* [Work instruction]
Restate every record exactly, with nothing skipped.

* [Dataset extract]
| 300 | 10²⁰ | +0.004 | +263 | +245 | +228 | +253 | +161 | 1.21×10¹⁸ |
| 300 | 3×10²⁰ | +0.041 | +190 | +167 | +146 | +177 | +93 | 3.41×10¹⁸ |
| 300 | 10²¹ | +0.097 | +123 | +91 | +71 | +109 | +44 | 9.92×10¹⁸ |
| 600 | 10¹⁷ | −0.438 | +960 | +936 | +914 | +949 | +860 | 9.23×10¹⁴ |
| 600 | 3×10¹⁷ | −0.381 | +866 | +842 | +820 | +854 | +766 | 2.77×10¹⁵ |
| 600 | 10¹⁸ | −0.319 | +762 | +738 | +716 | +750 | +662 | 9.23×10¹⁵ |
| 600 | 3×10¹⁸ | −0.262 | +668 | +644 | +622 | +656 | +567 | 2.77×10¹⁶ |
| 600 | 10¹⁹ | −0.199 | +564 | +540 | +518 | +552 | +464 | 9.22×10¹⁶ |
| 600 | 3×10¹⁹ | −0.142 | +470 | +446 | +424 | +458 | +370 | 2.75×10¹⁷ |
| 600 | 10²⁰ | −0.078 | +368 | +344 | +322 | +356 | +270 | 9.07×10¹⁷ |
| 600 | 3×10²⁰ | −0.017 | +277 | +254 | +232 | +266 | +183 | 2.63×10¹⁸ |
| 600 | 10²¹ | +0.060 | +182 | +163 | +143 | +174 | +102 | 7.98×10¹⁸ |
| 900 | 10¹⁷ | −0.725 | +1006 | +999 | +979 | +1002 | +928 | 6.78×10¹⁴ |
| 900 | 3×10¹⁷ | −0.640 | +912 | +904 | +884 | +907 | +834 | 2.03×10¹⁵ |
| 900 | 10¹⁸ | −0.546 | +808 | +800 | +780 | +804 | +730 | 6.78×10¹⁵ |
| 900 | 3×10¹⁸ | −0.461 | +714 | +706 | +686 | +709 | +636 | 2.03×10¹⁶ |
| 900 | 10¹⁹ | −0.368 | +610 | +602 | +582 | +605 | +532 | 6.78×10¹⁶ |
| 900 | 3×10¹⁹ | −0.282 | +515 | +508 | +488 | +511 | +438 | 2.03×10¹⁷ |
| 900 | 10²⁰ | −0.188 | +412 | +405 | +385 | +408 | +335 | 6.71×10¹⁷ |
| 900 | 3×10²⁰ | −0.100 | +318 | +312 | +293 | +314 | +244 | 1.97×10¹⁸ |
| 900 | 10²¹ | +0.003 | +217 | +215 | +197 | +215 | +150 | 6.10×10¹⁸ |

With four different tenths of the k-points left out of the fit, the mean S at 300 K and 10¹⁹ holes per cm³ is +440.9, +439.6, +439.4 and +439.5.

With electrons, BoltzTraP2's sums give the following, with S in μV/K:

| T (K) | Net doping per cm³ | Fermi level into the band (eV) | S xx | S yy | S zz | Mean S | Mean S in the second model | σ/τ (S/(m s)) |
| --- | --- | --- | --- | --- | --- | --- | --- | --- |
| 300 | 10¹⁷ | −0.121 | −618 | −629 | −657 | −628 | −568 | 6.19×10¹⁵ |
| 300 | 3×10¹⁷ | −0.093 | −523 | −534 | −563 | −533 | −473 | 1.86×10¹⁶ |
| 300 | 10¹⁸ | −0.061 | −420 | −431 | −461 | −430 | −370 | 6.20×10¹⁶ |
| 300 | 3×10¹⁸ | −0.031 | −326 | −337 | −370 | −337 | −277 | 1.86×10¹⁷ |
| 300 | 10¹⁹ | +0.006 | −227 | −237 | −279 | −238 | −178 | 6.21×10¹⁷ |
| 300 | 3×10¹⁹ | +0.048 | −150 | −153 | −221 | −161 | −90 | 1.82×10¹⁸ |
| 300 | 10²⁰ | +0.109 | −106 | −95 | −188 | −118 | −9 | 5.24×10¹⁸ |
| 300 | 3×10²⁰ | +0.176 | −84 | −66 | −119 | −88 | −23 | 1.35×10¹⁹ |
| 300 | 10²¹ | +0.297 | −47 | −31 | −59 | −48 | −24 | 3.95×10¹⁹ |
| 600 | 10¹⁷ | −0.314 | −758 | −744 | −852 | −773 | −660 | 5.20×10¹⁵ |
| 600 | 3×10¹⁷ | −0.257 | −664 | −650 | −758 | −678 | −565 | 1.56×10¹⁶ |
| 600 | 10¹⁸ | −0.194 | −560 | −546 | −654 | −575 | −462 | 5.20×10¹⁶ |
| 600 | 3×10¹⁸ | −0.137 | −467 | −452 | −561 | −481 | −368 | 1.56×10¹⁷ |
| 600 | 10¹⁹ | −0.073 | −366 | −351 | −459 | −381 | −266 | 5.15×10¹⁷ |
| 600 | 3×10¹⁹ | −0.011 | −281 | −263 | −369 | −294 | −176 | 1.51×10¹⁸ |
| 600 | 10²⁰ | +0.066 | −203 | −179 | −275 | −213 | −92 | 4.74×10¹⁸ |
| 600 | 3×10²⁰ | +0.152 | −146 | −118 | −190 | −152 | −54 | 1.30×10¹⁹ |
| 600 | 10²¹ | +0.286 | −89 | −62 | −106 | −89 | −50 | 3.88×10¹⁹ |
| 900 | 10¹⁷ | −0.543 | −848 | −819 | −917 | −859 | −735 | 4.53×10¹⁵ |
| 900 | 3×10¹⁷ | −0.458 | −754 | −724 | −823 | −764 | −641 | 1.36×10¹⁶ |
| 900 | 10¹⁸ | −0.364 | −650 | −620 | −719 | −661 | −537 | 4.53×10¹⁶ |
| 900 | 3×10¹⁸ | −0.279 | −556 | −526 | −625 | −567 | −443 | 1.36×10¹⁷ |
| 900 | 10¹⁹ | −0.184 | −454 | −423 | −521 | −464 | −341 | 4.51×10¹⁷ |
| 900 | 3×10¹⁹ | −0.096 | −363 | −332 | −427 | −372 | −250 | 1.34×10¹⁸ |
| 900 | 10²⁰ | +0.006 | −270 | −237 | −326 | −278 | −159 | 4.35×10¹⁸ |
| 900 | 3×10²⁰ | +0.113 | −195 | −161 | −235 | −200 | −100 | 1.24×10¹⁹ |
| 900 | 10²¹ | +0.268 | −121 | −91 | −141 | −122 | −71 | 3.78×10¹⁹ |

With four different tenths of the k-points left out of the fit, the mean S at 300 K and 10¹⁹ electrons per cm³ is −241.2, −238.9, −237.1 and −240.3.

### Limits

The error bar on a Seebeck coefficient from the bands alone is its largest change when a tenth of the k-points is left out of the fit. That covers the sampling alone, and not the functional or the model. Along [0 −1 0] the holes' mass is over 3, so their motion that way would be by hopping, and band transport's values along it aren't to be believed. Two of the holes' bands meet within 0.1 eV of the edge. The series rounds such a crossing, which can move the mass by more than its error bar. Spin–orbit coupling is left out of S3, though heavy elements make up much of a band edge in the run that relaxed the cell, so that side's mass is uncertain. No power factor is given. It would need the static permittivity and the elastic constants of this cell from DFT. The bands are taken as rigid, and as they are at 0 K. Whether the crystal can be doped so far, or survives these temperatures, isn't decided here.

* [Written solution]
| 300 | 10²⁰ | +0.004 | +263 | +245 | +228 | +253 | +161 | 1.21×10¹⁸ |
| 300 | 3×10²⁰ | +0.041 | +190 | +167 | +146 | +177 | +93 | 3.41×10¹⁸ |
| 300 | 10²¹ | +0.097 | +123 | +91 | +71 | +109 | +44 | 9.92×10¹⁸ |
| 600 | 10¹⁷ | −0.438 | +960 | +936 | +914 | +949 | +860 | 9.23×10¹⁴ |
| 600 | 3×10¹⁷ | −0.381 | +866 | +842 | +820 | +854 | +766 | 2.77×10¹⁵ |
| 600 | 10¹⁸ | −0.319 | +762 | +738 | +716 | +750 | +662 | 9.23×10¹⁵ |
| 600 | 3×10¹⁸ | −0.262 | +668 | +644 | +622 | +656 | +567 | 2.77×10¹⁶ |
| 600 | 10¹⁹ | −0.199 | +564 | +540 | +518 | +552 | +464 | 9.22×10¹⁶ |
| 600 | 3×10¹⁹ | −0.142 | +470 | +446 | +424 | +458 | +370 | 2.75×10¹⁷ |
| 600 | 10²⁰ | −0.078 | +368 | +344 | +322 | +356 | +270 | 9.07×10¹⁷ |
| 600 | 3×10²⁰ | −0.017 | +277 | +254 | +232 | +266 | +183 | 2.63×10¹⁸ |
| 600 | 10²¹ | +0.060 | +182 | +163 | +143 | +174 | +102 | 7.98×10¹⁸ |
| 900 | 10¹⁷ | −0.725 | +1006 | +999 | +979 | +1002 | +928 | 6.78×10¹⁴ |
| 900 | 3×10¹⁷ | −0.640 | +912 | +904 | +884 | +907 | +834 | 2.03×10¹⁵ |
| 900 | 10¹⁸ | −0.546 | +808 | +800 | +780 | +804 | +730 | 6.78×10¹⁵ |
| 900 | 3×10¹⁸ | −0.461 | +714 | +706 | +686 | +709 | +636 | 2.03×10¹⁶ |
| 900 | 10¹⁹ | −0.368 | +610 | +602 | +582 | +605 | +532 | 6.78×10¹⁶ |
| 900 | 3×10¹⁹ | −0.282 | +515 | +508 | +488 | +511 | +438 | 2.03×10¹⁷ |
| 900 | 10²⁰ | −0.188 | +412 | +405 | +385 | +408 | +335 | 6.71×10¹⁷ |
| 900 | 3×10²⁰ | −0.100 | +318 | +312 | +293 | +314 | +244 | 1.97×10¹⁸ |
| 900 | 10²¹ | +0.003 | +217 | +215 | +197 | +215 | +150 | 6.10×10¹⁸ |

With four different tenths of the k-points left out of the fit, the mean S at 300 K and 10¹⁹ holes per cm³ is +440.9, +439.6, +439.4 and +439.5.

With electrons, BoltzTraP2's sums give the following, with S in μV/K:

| T (K) | Net doping per cm³ | Fermi level into the band (eV) | S xx | S yy | S zz | Mean S | Mean S in the second model | σ/τ (S/(m s)) |
| --- | --- | --- | --- | --- | --- | --- | --- | --- |
| 300 | 10¹⁷ | −0.121 | −618 | −629 | −657 | −628 | −568 | 6.19×10¹⁵ |
| 300 | 3×10¹⁷ | −0.093 | −523 | −534 | −563 | −533 | −473 | 1.86×10¹⁶ |
| 300 | 10¹⁸ | −0.061 | −420 | −431 | −461 | −430 | −370 | 6.20×10¹⁶ |
| 300 | 3×10¹⁸ | −0.031 | −326 | −337 | −370 | −337 | −277 | 1.86×10¹⁷ |
| 300 | 10¹⁹ | +0.006 | −227 | −237 | −279 | −238 | −178 | 6.21×10¹⁷ |
| 300 | 3×10¹⁹ | +0.048 | −150 | −153 | −221 | −161 | −90 | 1.82×10¹⁸ |
| 300 | 10²⁰ | +0.109 | −106 | −95 | −188 | −118 | −9 | 5.24×10¹⁸ |
| 300 | 3×10²⁰ | +0.176 | −84 | −66 | −119 | −88 | −23 | 1.35×10¹⁹ |
| 300 | 10²¹ | +0.297 | −47 | −31 | −59 | −48 | −24 | 3.95×10¹⁹ |
| 600 | 10¹⁷ | −0.314 | −758 | −744 | −852 | −773 | −660 | 5.20×10¹⁵ |
| 600 | 3×10¹⁷ | −0.257 | −664 | −650 | −758 | −678 | −565 | 1.56×10¹⁶ |
| 600 | 10¹⁸ | −0.194 | −560 | −546 | −654 | −575 | −462 | 5.20×10¹⁶ |
| 600 | 3×10¹⁸ | −0.137 | −467 | −452 | −561 | −481 | −368 | 1.56×10¹⁷ |
| 600 | 10¹⁹ | −0.073 | −366 | −351 | −459 | −381 | −266 | 5.15×10¹⁷ |
| 600 | 3×10¹⁹ | −0.011 | −281 | −263 | −369 | −294 | −176 | 1.51×10¹⁸ |
| 600 | 10²⁰ | +0.066 | −203 | −179 | −275 | −213 | −92 | 4.74×10¹⁸ |
| 600 | 3×10²⁰ | +0.152 | −146 | −118 | −190 | −152 | −54 | 1.30×10¹⁹ |
| 600 | 10²¹ | +0.286 | −89 | −62 | −106 | −89 | −50 | 3.88×10¹⁹ |
| 900 | 10¹⁷ | −0.543 | −848 | −819 | −917 | −859 | −735 | 4.53×10¹⁵ |
| 900 | 3×10¹⁷ | −0.458 | −754 | −724 | −823 | −764 | −641 | 1.36×10¹⁶ |
| 900 | 10¹⁸ | −0.364 | −650 | −620 | −719 | −661 | −537 | 4.53×10¹⁶ |
| 900 | 3×10¹⁸ | −0.279 | −556 | −526 | −625 | −567 | −443 | 1.36×10¹⁷ |
| 900 | 10¹⁹ | −0.184 | −454 | −423 | −521 | −464 | −341 | 4.51×10¹⁷ |
| 900 | 3×10¹⁹ | −0.096 | −363 | −332 | −427 | −372 | −250 | 1.34×10¹⁸ |
| 900 | 10²⁰ | +0.006 | −270 | −237 | −326 | −278 | −159 | 4.35×10¹⁸ |
| 900 | 3×10²⁰ | +0.113 | −195 | −161 | −235 | −200 | −100 | 1.24×10¹⁹ |
| 900 | 10²¹ | +0.268 | −121 | −91 | −141 | −122 | −71 | 3.78×10¹⁹ |

With four different tenths of the k-points left out of the fit, the mean S at 300 K and 10¹⁹ electrons per cm³ is −241.2, −238.9, −237.1 and −240.3.

### Limits

The error bar on a Seebeck coefficient from the bands alone is its largest change when a tenth of the k-points is left out of the fit. That covers the sampling alone, and not the functional or the model. Along [0 −1 0] the holes' mass is over 3, so their motion that way would be by hopping, and band transport's values along it aren't to be believed. Two of the holes' bands meet within 0.1 eV of the edge. The series rounds such a crossing, which can move the mass by more than its error bar. Spin–orbit coupling is left out of S3, though heavy elements make up much of a band edge in the run that relaxed the cell, so that side's mass is uncertain. No power factor is given. It would need the static permittivity and the elastic constants of this cell from DFT. The bands are taken as rigid, and as they are at 0 K. Whether the crystal can be doped so far, or survives these temperatures, isn't decided here.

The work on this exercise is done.